» Exercise requirements
Search term "surface": please show all lines in the listing that contain it.

» Source data
________________________________________
Cu2ZnSiSe2S2 (#5), (001) slab, from the bulk band edges
functional: ML-r2SCAN meta-GGA
ionization potential: 5.04 eV

Ca6ZrSi4 (#215), (331) slab, from the bulk band edges
functional: ML-HSE06 hybrid DFT
ionization potential: 3.21 eV

InPtF6 (#2), (01-1) slab, from the bulk band edges
functional: ML-HSE06 hybrid DFT
ionization potential: 9.11 eV

Ba6Sc2Al4O15 (#5), (201) slab, from the bulk band edges
functional: ML-HSE06 hybrid DFT
ionization potential: 5.87 eV

LiIn4SiPS6 (#2), (110) slab, from the bulk band edges
functional: ML-r2SCAN+rVV10
ionization potential: 5.33 eV

Na3HfRuO6 (#167), (01-12) slab, from the bulk band edges
functional: ML-r2SCAN meta-GGA
ionization potential: 4.10 eV

CuAsF5 (#15), (010) slab, from the bulk band edges
functional: ML-r2SCAN+rVV10
ionization potential: 7.75 eV

K2NaInAs2 (#72), (101) slab, from the bulk band edges
functional: ML-HSE06 hybrid DFT
ionization potential: 3.55 eV

Ag2NiTi2S6 (C2/m), (100) surface, from the bulk band edges
functional: ML-r2SCAN meta-GGA
ionization potential: 5.61 eV

CuAl2O4 (#2), (10-3) slab, from the bulk band edges
functional: ML-HSE06 hybrid DFT
ionization potential: 7.36 eV

HgWO4 (C2/c), (110) surface, from the bulk band edges
functional: ML-r2SCAN meta-GGA
ionization potential: 7.35 eV

CrAsSe3 (#11), (001) slab, from the bulk band edges
functional: ML-HSE06 hybrid DFT
ionization potential: 5.39 eV

Li4CdSb2 (#166), (10-14) slab, from the bulk band edges
functional: ML-r2SCAN+rVV10
ionization potential: 3.80 eV

Ca4Ba2S7 (#64), (110) slab, from the bulk band edges
functional: ML-r2SCAN+U
ionization potential: 4.63 eV

GdOAt (#129), (001) slab, from the bulk band edges
functional: ML-HSE06 hybrid DFT
ionization potential: 6.58 eV

CaWO4 (#14), (11-1) slab, from the bulk band edges
functional: ML-HSE06 hybrid DFT
ionization potential: 8.23 eV

K7LiSi8 (#205), (100) slab, from the bulk band edges
functional: ML-r2SCAN meta-GGA
ionization potential: 2.73 eV

BaCu3NbO5 (#17), (021) slab, from the bulk band edges
functional: ML-r2SCAN meta-GGA
ionization potential: 4.31 eV

AuCuS2 (#62), (112) slab, from the bulk band edges
functional: ML-HSE06 hybrid DFT
ionization potential: 5.93 eV

Ca3MgH4Cl4O4 (P1), (010) surface, from the bulk band edges
functional: ML-HSE06 hybrid DFT
ionization potential: 7.77 eV

B(SO4)F (#2), (001) slab, from the bulk band edges
functional: ML-r2SCAN meta-GGA
ionization potential: 9.90 eV

CuSbS2 (#62), (010) slab, from the bulk band edges
functional: ML-r2SCAN+rVV10
ionization potential: 5.07 eV

TlAg3F6 (#14), (011) slab, from the bulk band edges
functional: ML-r2SCAN+rVV10
ionization potential: 6.71 eV

Rb7Ta7Sn3N18 (#5), (100) slab, from the bulk band edges
functional: ML-r2SCAN meta-GGA
ionization potential: 3.65 eV

Li4Ge (P213), (100) surface, from the bulk band edges
functional: ML-HSE06 hybrid DFT
ionization potential: 2.96 eV

Ba6YGa(BO3)6 (#148), (11-20) slab, from the bulk band edges
functional: ML-r2SCAN meta-GGA
ionization potential: 3.91 eV

Bi3Nb3TeO14 (R3), (0001) surface, from the bulk band edges
functional: ML-HSE06 hybrid DFT
ionization potential: 6.36 eV

MgBaS2 (#26), (110) slab, from the bulk band edges
functional: ML-HSE06 hybrid DFT
ionization potential: 5.29 eV

ZnHg2Cd2Te5 (I-4m2), (100) surface, from the bulk band edges
functional: ML-HSE06 hybrid DFT
ionization potential: 5.40 eV

Ba2MnTeO6 (#225), (110) slab, from the bulk band edges
functional: ML-r2SCAN+U
ionization potential: 5.29 eV

Sr2Ge (Pnma), (001) surface, from the bulk band edges
functional: ML-HSE06 hybrid DFT
ionization potential: 2.52 eV

BaCa2(AsO4)2 (#148), (0001) slab, from the bulk band edges
functional: ML-HSE06 hybrid DFT
ionization potential: 6.23 eV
________________________________________
» Solved problem
Ag2NiTi2S6 (C2/m), (100) surface, from the bulk band edges
HgWO4 (C2/c), (110) surface, from the bulk band edges
Ca3MgH4Cl4O4 (P1), (010) surface, from the bulk band edges
Li4Ge (P213), (100) surface, from the bulk band edges
Bi3Nb3TeO14 (R3), (0001) surface, from the bulk band edges
ZnHg2Cd2Te5 (I-4m2), (100) surface, from the bulk band edges
Sr2Ge (Pnma), (001) surface, from the bulk band edges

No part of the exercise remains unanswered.